> _Task item_:
Scan the entries below and return each line that contains "from".

> _Material to process_:

1. a-La2O3-ZrO2-Nb2O5-HfO2 (22.2 mol% ZrO2, 9.4 mol% Nb2O5 and 6.8 mol% HfO2, balance La2O3): ML-r²SCAN+rVV10 (remark: a learned potential made the glass) density 6.15 g/cm³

# Approximate values from a learned model

Crystal  Space group  Theory  Result
Na<sub>3</sub>In<sub>4</sub>Bi<sub>4</sub>  #71  ML-r2SCAN+rVV10  plasma frequency 3.65 eV
Pd<sub>3</sub>Fe<sub>8</sub>Ir  #160  ML-r2SCAN  plasma frequency 4.31 eV
Zr<sub>4</sub>Cu<sub>5</sub>Ir<sub>5</sub>Pt<sub>6</sub>  #36  ML-r2SCAN  plasma frequency 2.85 eV
Mn<sub>2</sub>PdPt<sub>5</sub>  #55  ML-r2SCAN  plasma frequency 5.15 eV
CaYCoCu<sub>2</sub>AgP<sub>4</sub>  #156  ML-r2SCAN+rVV10  plasma frequency 3.09 eV
TbGa<sub>4</sub>Ni<sub>12</sub>B<sub>2</sub>  #166  ML-r2SCAN  plasma frequency 2.94 eV
Sc<sub>2</sub>CuTe  #63  ML-r2SCAN  plasma frequency 2.74 eV
Co<sub>3</sub>Ge<sub>5</sub>Rh<sub>2</sub>  #166  ML-r2SCAN  plasma frequency 4.08 eV
ScPtZnAl  #216  ML-r2SCAN  plasma frequency 4.39 eV
Sc<sub>4</sub>MgZn<sub>5</sub>  #123  ML-r2SCAN  plasma frequency 4.00 eV
La<sub>3</sub>Pt  #62  ML-r2SCAN  plasma frequency 1.92 eV
Ir4Cu2H3  Amm2  ML-r2SCAN  plasma frequency 5.33 eV
ScHf<sub>2</sub>As  #131  ML-r2SCAN  r2SCAN plasma frequency 3.32 eV
Hf<sub>6</sub>Nb<sub>6</sub>Ag<sub>3</sub>Au<sub>2</sub>  #17  ML-r2SCAN  plasma frequency 3.07 eV
Fe<sub>8</sub>Co<sub>3</sub>Ni  #123  ML-r2SCAN  plasma frequency 6.05 eV
Ti<sub>3</sub>V<sub>3</sub>Ga<sub>3</sub>Fe<sub>3</sub>Cu<sub>6</sub>Ag<sub>4</sub>  #11  ML-r2SCAN  plasma frequency 2.43 eV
Estimates, from a fitted model

For each compound: ML-estimated bulk modulus B [gigapascals]; ML-estimated volume per atom [Å³]; ML-estimated Debye temperature [K]; ML-estimated heat of formation [eV/atom]
Ir0.89Mn0.11O2 is 291, 10.62, 436, -0.96
Mg6Hf5 is 66, 22.3, 256, -0.01
GeMo6S8 is 85, 18.03, 296, -0.71
SrMgPF is 59, 19.82, 412, -2.27
ReIrSiFe is 297, 12.88, 331, -0.34
SiNi0.72Fe1.28O4 (Fd-3m) is 196, 9.72, 613, -2.18
Pd3S10 is 22.3, 20.9, 218, -0.21
TmAs0.75P0.25O4 is 151, 12.36, 455, -2.89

# Machine-learning estimates for possibly hypothetical materials (not first-principles results)

Compound  Functional  Remark  Predicted Tauc gap [eV]
amorphous K46Si28B26 oxide  ML-r2SCAN with HSE06's shift  a learned potential made the glass; this method failed a lab check  5.83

{"formula": "NbMoSn2", "sg": "Pmma", "xc": "ML-r²SCAN", "average linear thermal expansivity at T = 300 K [×10⁻⁶ K⁻¹]": 9.8}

compound, symmetry, method, resistivity–mean free path product along the worst axis [×10⁻¹⁶ Ω m²]
Pd₈LaEu₄, "R3̄m, no. 166", ML-r2SCAN, 34
ZnGa₃, "P4₂/mnm, no. 136", ML-r2SCAN, 10
RuYGe, "Pnma, no. 62", ML-r2SCAN, 29
Ni₁₅Fe₃Cd₄As₄, "Cmmm, no. 65", ML-r2SCAN, 43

> _Exercise answer_:
# Approximate values from a learned model
Estimates, from a fitted model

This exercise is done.